▸ **Problem statement**
In the entries below, find the line with "Hg 6.878 -6.779 -9.742" and print exactly every line from there up to and including the line with "Cd 11.353 -2.266 -3.069", with no other lines.

--- START ---

Te 11.339 0.001 -14.841
Te 11.334 4.537 -14.774
Cd 9.074 -0.157 -13.225
Cd 13.606 0.154 -13.226
Cd 9.071 -4.541 -13.141
Cd 4.538 0.007 -13.141
Cd 9.075 4.533 -13.105
Te 13.625 -2.124 -11.528
Te 9.046 2.12 -11.525
Te 4.53 2.269 -11.479
Te 9.066 -2.311 -11.443
Te 4.536 -2.225 -11.446
Hg 6.798 -2.27 -9.787
Hg 11.304 -2.212 -9.77
Hg 11.371 2.212 -9.769
Hg 6.878 -6.779 -9.742
Hg 6.715 2.244 -9.74
Hg 9.073 4.53 -9.706
Te 6.763 -4.519 -8.104
Te 6.835 -0.019 -8.104
Te 11.335 0.001 -8.066
Te 11.182 -4.524 -7.984
Te 2.424 -0.01 -7.983
Hg 4.528 -4.537 -6.41
Hg 9.065 0.004 -6.414
Hg 9.067 4.534 -6.36
Hg 8.864 -4.507 -6.27
Hg 4.734 -0.026 -6.262
Te 4.537 -6.789 -4.742
Te 4.545 -2.315 -4.695
Te 9.068 -2.22 -4.701
Te 4.529 2.27 -4.691
Te 9.075 2.255 -4.742
Cd 6.781 -6.823 -3.056
Cd 2.256 -2.262 -3.068
Cd 11.353 -2.266 -3.069
Cd 6.818 2.287 -3.072
Cd 6.811 -2.263 -3.042
Te 6.818 -4.544 -1.418
Te 11.354 -4.53 -1.412
Te 2.27 -0.009 -1.397
Te 6.792 0.02 -1.418
Te 11.334 0.004 -1.418
Zn 9.086 -4.557 -0.029
Zn 4.542 -4.525 -0.043
Zn 4.543 0.019 -0.009
Zn 9.056 0.024 -0.035
Zn 9.071 4.532 -0.006

One interstitial Cd atom (Cd11Hg10Te25Zn5, charge +2), relaxed in r2SCAN+rVV10:
51
Lattice="9.0716 4.5358 0 4.5358 -9.0716 0 2.2679 2.2679 -16.1781" pbc="T T T"
Te 6.824 -4.534 -14.799
Te 11.334 -4.531 -14.796
Te 6.791 0.009 -14.798
Te 11.338 0 -14.81
Te 11.351 4.539 -14.8
Cd 9.068 -0.119 -13.215
Cd 13.615 0.117 -13.22
Cd 9.076 4.537 -13.196
Cd 9.08 -4.517 -13.147
Cd 4.533 -0.018 -13.147
Te 4.538 -2.259 -11.455
Te 9.06 -2.278 -11.453
Te 13.621 -2.223 -11.462
Te 9.048 2.227 -11.462
Te 4.526 2.269 -11.511
Hg 6.797 -2.267 -9.805
Hg 11.256 -2.179 -9.756
Hg 11.414 2.186 -9.754
Hg 6.928 -6.76 -9.744
Hg 6.663 2.231 -9.747
Cd 9.075 4.536 -9.691
Te 6.78 -4.509 -8.121
Te 6.826 -0.021 -8.124
Te 11.254 -4.526 -8.028
Te 2.353 -0.005 -8.024
Te 11.333 0.002 -8.045
Hg 4.546 -4.544 -6.416
Hg 9.048 0.003 -6.409
Hg 9.067 4.533 -6.284
Hg 8.799 -4.502 -6.234
Hg 4.812 -0.042 -6.228
Te 4.542 -6.774 -4.735
Te 4.523 -2.322 -4.71
Te 9.087 -2.223 -4.71
Te 9.067 2.238 -4.731
Te 4.534 2.267 -4.718
Cd 6.791 -6.815 -3.055
Cd 2.246 -2.262 -3.053
Cd 6.805 -2.268 -3.063
Cd 11.364 -2.265 -3.053
Cd 6.811 2.284 -3.057
Te 6.805 -4.537 -1.422
Te 11.344 -4.53 -1.41
Te 2.275 -0.001 -1.411
Te 6.8 0.004 -1.424
Te 11.338 0.004 -1.41
Zn 4.539 -4.528 -0.03
Zn 9.07 -4.547 -0.035
Zn 0.004 0.002 -0.027
Zn 4.546 0.01 -0.026
Zn 9.06 0.012 -0.034

Te in place of one Hg atom (Cd10Hg9Te26Zn5, charge +1, atomic moments summing to 0.6 μB), relaxed in r2SCAN+rVV10:
50
Lattice="9.0716 4.5358 0 4.5358 -9.0716 0 2.2679 2.2679 -16.1781" pbc="T T T"
Te 11.338 -4.552 -14.802
Te 6.831 -4.526 -14.802
Te 6.817 0.002 -14.785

--- END ---

▸ **Result for this exercise**
Hg 6.878 -6.779 -9.742
Hg 6.715 2.244 -9.74
Hg 9.073 4.53 -9.706
Te 6.763 -4.519 -8.104
Te 6.835 -0.019 -8.104
Te 11.335 0.001 -8.066
Te 11.182 -4.524 -7.984
Te 2.424 -0.01 -7.983
Hg 4.528 -4.537 -6.41
Hg 9.065 0.004 -6.414
Hg 9.067 4.534 -6.36
Hg 8.864 -4.507 -6.27
Hg 4.734 -0.026 -6.262
Te 4.537 -6.789 -4.742
Te 4.545 -2.315 -4.695
Te 9.068 -2.22 -4.701
Te 4.529 2.27 -4.691
Te 9.075 2.255 -4.742
Cd 6.781 -6.823 -3.056
Cd 2.256 -2.262 -3.068
Cd 11.353 -2.266 -3.069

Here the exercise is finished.